Your instructions. Every line below that holds the string "energy" should be copied out.

*** Records provided ***

| 16.8 | 0.160 | 0.001 | 0.002 | 0.004 | 0.001 | 0.000 | 0.005 | 0.001 | 0.006 | 0.001 | 265 | 5.98 |
| 17.0 | 0.013 | 0.000 | 0.000 | 0.000 | 0.000 | 0.000 | 0.000 | 0.000 | 0.000 | 0.000 | 91.8 | 2.08 |
| 21.4 | 0.000 | 0.000 | 0.000 | 0.001 | 0.000 | 0.000 | 0.000 | 0.000 | 0.000 | 0.000 | 65.6 | 0.426 |
| 21.6 | 0.000 | 0.000 | 0.000 | 0.099 | 0.000 | 0.000 | 0.000 | 0.000 | 0.000 | 0.000 | 347 | 2.25 |
| 21.8 | 0.001 | 0.000 | 0.000 | 1.628 | 0.000 | 0.000 | 0.000 | 0.000 | 0.000 | 0.000 | 1040 | 6.76 |
| 22.0 | 0.007 | 0.000 | 0.000 | 6.000 | 0.000 | 0.000 | 0.000 | 0.000 | 0.000 | 0.000 | 1770 | 11.5 |
| 22.2 | 0.013 | 0.000 | 0.000 | 5.603 | 0.000 | 0.000 | 0.000 | 0.000 | 0.000 | 0.000 | 1730 | 11.3 |
| 22.4 | 0.005 | 0.000 | 0.000 | 1.366 | 0.000 | 0.000 | 0.000 | 0.000 | 0.000 | 0.000 | 966 | 6.33 |
| 22.6 | 0.000 | 0.000 | 0.000 | 0.078 | 0.000 | 0.000 | 0.000 | 0.000 | 0.000 | 0.000 | 309 | 2.03 |
| 22.8 | 0.000 | 0.000 | 0.000 | 0.001 | 0.000 | 0.000 | 0.000 | 0.000 | 0.000 | 0.000 | 56.3 | 0.371 |

The peaks at 1.5 keV are below. A peak's place in LAK is the energy that has the same share of the electrons above it.

| Phase | Binding energy (eV) | In LAK (eV) | Height (b/eV per atom) | Made of |
| --- | --- | --- | --- | --- |
| Na5TlO4 | 0.4 ± <0.1 | 0.4 | 211 | Tl d 51%, O p 38% |
| Na5TlO4 | 1.7 ± <0.1 | 1.7 | 93.9 | Tl p 43%, O p 30%, Tl d 12%, Na s 11% |
| Na5TlO4 | 4.6 ± 0.1 | 4.5 | 115 | Tl s 81%, O s 12% |
| Na5TlO4 | 9.6 ± 0.1 | 9.7 | 4720 | Tl d 99% |
| Na5TlO4 | 16.2 ± 0.5 | 16.7 | 800 | O s 87%, Tl d 11% |
| Na5TlO4 | 22.1 ± 0.2 | 22.3 | 1870 | Na p 100% |

### Ag5Hg8, a competing phase

In r²SCAN, on a 5×5×5 mesh, the Fermi level is at 7.1727 eV. The settings and the last cycles are below, and then, as a sample of VASP's projections, those of the highest filled band at the first k-point. The atoms are 10 Ag, 16 Hg, in that order.

```
ENCUT = 500
ISMEAR = 0
SIGMA = 0.1
METAGGA = R2SCAN
LORBIT = 1
RWIGS = 1.45 1.32

       N       E                     dE             d eps       ncg     rms          rms(c)
DAV:   7    -0.979530990242E+03   -0.50073E-04   -0.73460E-05  4224   0.321E-02    0.182E-02
DAV:   8    -0.979530991579E+03   -0.13376E-05   -0.21550E-05  3536   0.344E-02
   1 F= -.97953099E+03 E0= -.97951610E+03  d E =-.297905E-01

band   253 # energy    6.91597533 # occ.  1.99971714
ion      s     py     pz     px    dxy    dyz    dz2    dxz  x2-y2  fy3x2   fxyz   fyz2    fz3   fxz2   fzx2    fx3    tot
    1  0.005  0.003  0.003  0.003  0.000  0.000  0.000  0.000  0.000  0.000  0.000  0.000  0.000  0.000  0.000  0.000  0.014
    2  0.011  0.004  0.000  0.000  0.000  0.000  0.000  0.000  0.008  0.000  0.000  0.000  0.000  0.000  0.000  0.000  0.025
    3  0.011  0.000  0.000  0.004  0.000  0.000  0.005  0.000  0.004  0.000  0.000  0.000  0.000  0.000  0.000  0.000  0.025
    4  0.005  0.003  0.003  0.003  0.000  0.000  0.000  0.000  0.000  0.000  0.000  0.000  0.000  0.000  0.000  0.000  0.014
    5  0.005  0.003  0.003  0.003  0.000  0.000  0.000  0.000  0.000  0.000  0.000  0.000  0.000  0.000  0.000  0.000  0.014
    6  0.011  0.000  0.004  0.000  0.000  0.000  0.008  0.000  0.001  0.000  0.000  0.000  0.000  0.000  0.000  0.000  0.025
    7  0.011  0.000  0.000  0.004  0.000  0.000  0.005  0.000  0.004  0.000  0.000  0.000  0.000  0.000  0.000  0.000  0.025
    8  0.011  0.004  0.000  0.000  0.000  0.000  0.000  0.000  0.008  0.000  0.000  0.000  0.000  0.000  0.000  0.000  0.025
    9  0.005  0.003  0.003  0.003  0.000  0.000  0.000  0.000  0.000  0.000  0.000  0.000  0.000  0.000  0.000  0.000  0.014
   10  0.011  0.000  0.004  0.000  0.000  0.000  0.008  0.000  0.001  0.000  0.000  0.000  0.000  0.000  0.000  0.000  0.025
   11  0.000  0.004  0.001  0.001  0.000  0.000  0.005  0.000  0.001  0.000  0.000  0.000  0.000  0.000  0.000  0.000  0.013
   12  0.000  0.001  0.001  0.004  0.000  0.000  0.003  0.000  0.002  0.000  0.000  0.000  0.000  0.000  0.000  0.000  0.013
   13  0.000  0.001  0.001  0.004  0.000  0.000  0.003  0.000  0.002  0.000  0.000  0.000  0.000  0.000  0.000  0.000  0.013
   14  0.000  0.001  0.004  0.001  0.000  0.000  0.000  0.000  0.005  0.000  0.000  0.000  0.000  0.000  0.000  0.000  0.013
   15  0.000  0.007  0.007  0.007  0.000  0.000  0.000  0.000  0.000  0.000  0.000  0.000  0.000  0.000  0.000  0.000  0.022
   16  0.000  0.007  0.007  0.007  0.000  0.000  0.000  0.000  0.000  0.000  0.000  0.000  0.000  0.000  0.000  0.000  0.022
   17  0.000  0.004  0.001  0.001  0.000  0.000  0.005  0.000  0.001  0.000  0.000  0.000  0.000  0.000  0.000  0.000  0.013
   18  0.000  0.001  0.004  0.001  0.000  0.000  0.000  0.000  0.005  0.000  0.000  0.000  0.000  0.000  0.000  0.000  0.013
   19  0.000  0.004  0.001  0.001  0.000  0.000  0.005  0.000  0.001  0.000  0.000  0.000  0.000  0.000  0.000  0.000  0.013
   20  0.000  0.001  0.004  0.001  0.000  0.000  0.000  0.000  0.005  0.000  0.000  0.000  0.000  0.000  0.000  0.000  0.013
   21  0.000  0.001  0.001  0.004  0.000  0.000  0.003  0.000  0.002  0.000  0.000  0.000  0.000  0.000  0.000  0.000  0.013
   22  0.000  0.001  0.004  0.001  0.000  0.000  0.000  0.000  0.005  0.000  0.000  0.000  0.000  0.000  0.000  0.000  0.013
   23  0.000  0.001  0.001  0.004  0.000  0.000  0.003  0.000  0.002  0.000  0.000  0.000  0.000  0.000  0.000  0.000  0.013
   24  0.000  0.007  0.007  0.007  0.000  0.000  0.000  0.000  0.000  0.000  0.000  0.000  0.000  0.000  0.000  0.000  0.022
   25  0.000  0.007  0.007  0.007  0.000  0.000  0.000  0.000  0.000  0.000  0.000  0.000  0.000  0.000  0.000  0.000  0.022
   26  0.000  0.004  0.001  0.001  0.000  0.000  0.005  0.000  0.001  0.000  0.000  0.000  0.000  0.000  0.000  0.000  0.013
tot    0.093  0.072  0.072  0.072  0.004  0.004  0.059  0.004  0.059  0.001  0.000  0.001  0.002  0.000  0.000  0.001  0.445
```

In LAK, on a 5×5×5 mesh, the Fermi level is at 7.7019 eV. The settings and the last cycles are below, and then, as a sample of VASP's projections, those of the highest filled band at the first k-point. The atoms are 10 Ag, 16 Hg, in that order.

```
ENCUT = 500
ISMEAR = 0
SIGMA = 0.1
METAGGA = LAK
LORBIT = 1
RWIGS = 1.45 1.32

       N       E                     dE             d eps       ncg     rms          rms(c)
DAV:   7     0.123031181277E+04   -0.74785E-04   -0.55091E-04  6544   0.741E-02    0.359E-02
DAV:   8     0.123031179679E+04   -0.15975E-04   -0.50466E-05  4232   0.475E-02
   1 F= 0.12303118E+04 E0= 0.12303292E+04  d E =-.347488E-01

band   253 # energy    7.51522258 # occ.  1.99171514
ion      s     py     pz     px    dxy    dyz    dz2    dxz  x2-y2  fy3x2   fxyz   fyz2    fz3   fxz2   fzx2    fx3    tot
    1  0.005  0.003  0.003  0.003  0.000  0.000  0.000  0.000  0.000  0.000  0.000  0.000  0.000  0.000  0.000  0.000  0.014
    2  0.011  0.004  0.000  0.000  0.000  0.000  0.000  0.000  0.007  0.000  0.000  0.000  0.000  0.000  0.000  0.000  0.024
    3  0.011  0.000  0.000  0.004  0.000  0.000  0.004  0.000  0.003  0.000  0.000  0.000  0.000  0.000  0.000  0.000  0.024
    4  0.005  0.003  0.003  0.003  0.000  0.000  0.000  0.000  0.000  0.000  0.000  0.000  0.000  0.000  0.000  0.000  0.014
    5  0.005  0.003  0.003  0.003  0.000  0.000  0.000  0.000  0.000  0.000  0.000  0.000  0.000  0.000  0.000  0.000  0.014
    6  0.011  0.000  0.004  0.000  0.000  0.000  0.007  0.000  0.001  0.000  0.000  0.000  0.000  0.000  0.000  0.000  0.024
    7  0.011  0.000  0.000  0.004  0.000  0.000  0.004  0.000  0.003  0.000  0.000  0.000  0.000  0.000  0.000  0.000  0.024
    8  0.011  0.004  0.000  0.000  0.000  0.000  0.000  0.000  0.007  0.000  0.000  0.000  0.000  0.000  0.000  0.000  0.024
    9  0.005  0.003  0.003  0.003  0.000  0.000  0.000  0.000  0.000  0.000  0.000  0.000  0.000  0.000  0.000  0.000  0.014
   10  0.011  0.000  0.004  0.000  0.000  0.000  0.007  0.000  0.001  0.000  0.000  0.000  0.000  0.000  0.000  0.000  0.024
   11  0.000  0.004  0.001  0.001  0.000  0.000  0.005  0.000  0.001  0.000  0.000  0.000  0.000  0.000  0.000  0.000  0.012
   12  0.000  0.001  0.001  0.004  0.000  0.000  0.003  0.000  0.002  0.000  0.000  0.000  0.000  0.000  0.000  0.000  0.012
   13  0.000  0.001  0.001  0.004  0.000  0.000  0.003  0.000  0.002  0.000  0.000  0.000  0.000  0.000  0.000  0.000  0.012
   14  0.000  0.001  0.004  0.001  0.000  0.000  0.000  0.000  0.005  0.000  0.000  0.000  0.000  0.000  0.000  0.000  0.012
   15  0.000  0.007  0.007  0.007  0.000  0.000  0.000  0.000  0.000  0.000  0.000  0.000  0.000  0.000  0.000  0.000  0.022
   16  0.000  0.007  0.007  0.007  0.000  0.000  0.000  0.000  0.000  0.000  0.000  0.000  0.000  0.000  0.000  0.000  0.022
   17  0.000  0.004  0.001  0.001  0.000  0.000  0.005  0.000  0.001  0.000  0.000  0.000  0.000  0.000  0.000  0.000  0.012
   18  0.000  0.001  0.004  0.001  0.000  0.000  0.000  0.000  0.005  0.000  0.000  0.000  0.000  0.000  0.000  0.000  0.012
   19  0.000  0.004  0.001  0.001  0.000  0.000  0.005  0.000  0.001  0.000  0.000  0.000  0.000  0.000  0.000  0.000  0.012
   20  0.000  0.001  0.004  0.001  0.000  0.000  0.000  0.000  0.005  0.000  0.000  0.000  0.000  0.000  0.000  0.000  0.012
   21  0.000  0.001  0.001  0.004  0.000  0.000  0.003  0.000  0.002  0.000  0.000  0.000  0.000  0.000  0.000  0.000  0.012
   22  0.000  0.001  0.004  0.001  0.000  0.000  0.000  0.000  0.005  0.000  0.000  0.000  0.000  0.000  0.000  0.000  0.012
   23  0.000  0.001  0.001  0.004  0.000  0.000  0.003  0.000  0.002  0.000  0.000  0.000  0.000  0.000  0.000  0.000  0.012
   24  0.000  0.007  0.007  0.007  0.000  0.000  0.000  0.000  0.000  0.000  0.000  0.000  0.000  0.000  0.000  0.000  0.022
   25  0.000  0.007  0.007  0.007  0.000  0.000  0.000  0.000  0.000  0.000  0.000  0.000  0.000  0.000  0.000  0.000  0.022
   26  0.000  0.004  0.001  0.001  0.000  0.000  0.005  0.000  0.001  0.000  0.000  0.000  0.000  0.000  0.000  0.000  0.012
tot    0.093  0.073  0.073  0.073  0.003  0.003  0.054  0.003  0.054  0.001  0.000  0.001  0.001  0.000  0.000  0.001  0.436
```

The filled states of r²SCAN, per eV and atom, summed from VASP's projections with a Gaussian of standard deviation 0.15 eV, and the two spectra in barns per eV and atom, are below. Rows with next to no filled states are left out.

| Binding energy (eV) | Ag s | Ag p | Ag d | Hg s | Hg p | Hg d | At 1.5 keV | At 6 keV |
| --- | --- | --- | --- | --- | --- | --- | --- | --- |
| -0.4 | 0.000 | 0.000 | 0.000 | 0.000 | 0.000 | 0.000 | 12 | 0.535 |
| -0.2 | 0.002 | 0.002 | 0.003 | 0.003 | 0.003 | 0.002 | 43.4 | 1.93 |
| 0.0 | 0.008 | 0.008 | 0.012 | 0.013 | 0.015 | 0.008 | 102 | 4.55 |
| 0.2 | 0.015 | 0.018 | 0.025 | 0.031 | 0.028 | 0.016 | 165 | 7.38 |
| 0.4 | 0.017 | 0.022 | 0.028 | 0.035 | 0.033 | 0.018 | 199 | 8.91 |
| 0.6 | 0.015 | 0.021 | 0.025 | 0.027 | 0.032 | 0.017 | 204 | 9.05 |
| 0.8 | 0.013 | 0.018 | 0.025 | 0.029 | 0.028 | 0.015 | 206 | 9.04 |
| 1.0 | 0.016 | 0.018 | 0.031 | 0.035 | 0.029 | 0.017 | 225 | 9.63 |
| 1.2 | 0.021 | 0.020 | 0.041 | 0.042 | 0.031 | 0.021 | 246 | 10.3 |
| 1.4 | 0.021 | 0.019 | 0.043 | 0.044 | 0.028 | 0.021 | 248 | 10.3 |
| 1.6 | 0.015 | 0.015 | 0.035 | 0.038 | 0.020 | 0.018 | 237 | 9.65 |
| 1.8 | 0.011 | 0.013 | 0.038 | 0.045 | 0.015 | 0.018 | 242 | 9.62 |
| 2.0 | 0.012 | 0.015 | 0.053 | 0.055 | 0.017 | 0.023 | 264 | 10.2 |
| 2.2 | 0.014 | 0.015 | 0.053 | 0.051 | 0.017 | 0.023 | 275 | 10.4 |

*** End of Records provided ***

Task result.
The peaks at 1.5 keV are below. A peak's place in LAK is the energy that has the same share of the electrons above it.
| Phase | Binding energy (eV) | In LAK (eV) | Height (b/eV per atom) | Made of |
band   253 # energy    6.91597533 # occ.  1.99971714
band   253 # energy    7.51522258 # occ.  1.99171514
| Binding energy (eV) | Ag s | Ag p | Ag d | Hg s | Hg p | Hg d | At 1.5 keV | At 6 keV |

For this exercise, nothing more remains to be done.